The problem =
Once you reach the line containing "Cu3Au(111) on SrF2(110)", write out that line and every remaining line of the records exactly.
BEGIN Entries shown
Compound; Functional; Schottky barrier Φn [eV]
Tl(0001) deposited on MgF₂(100); ML-r2SCAN+rVV10 with HSE06 band edges; 1.61
Na(110) deposited on MgAl₂O₄(001); ML-r2SCAN+rVV10 with HSE06 band edges; 1.74
Cu3Au(111) on SrF2(110) (fluorite structure); ML-r2SCAN+rVV10 with HSE06 band edges; 4.25
Cu(111) deposited on CaZrO₃(001); ML-r2SCAN+rVV10 with HSE06 band edges; 1.91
END Entries shown
Written response =
Cu3Au(111) on SrF2(110) (fluorite structure); ML-r2SCAN+rVV10 with HSE06 band edges; 4.25
Cu(111) deposited on CaZrO₃(001); ML-r2SCAN+rVV10 with HSE06 band edges; 1.91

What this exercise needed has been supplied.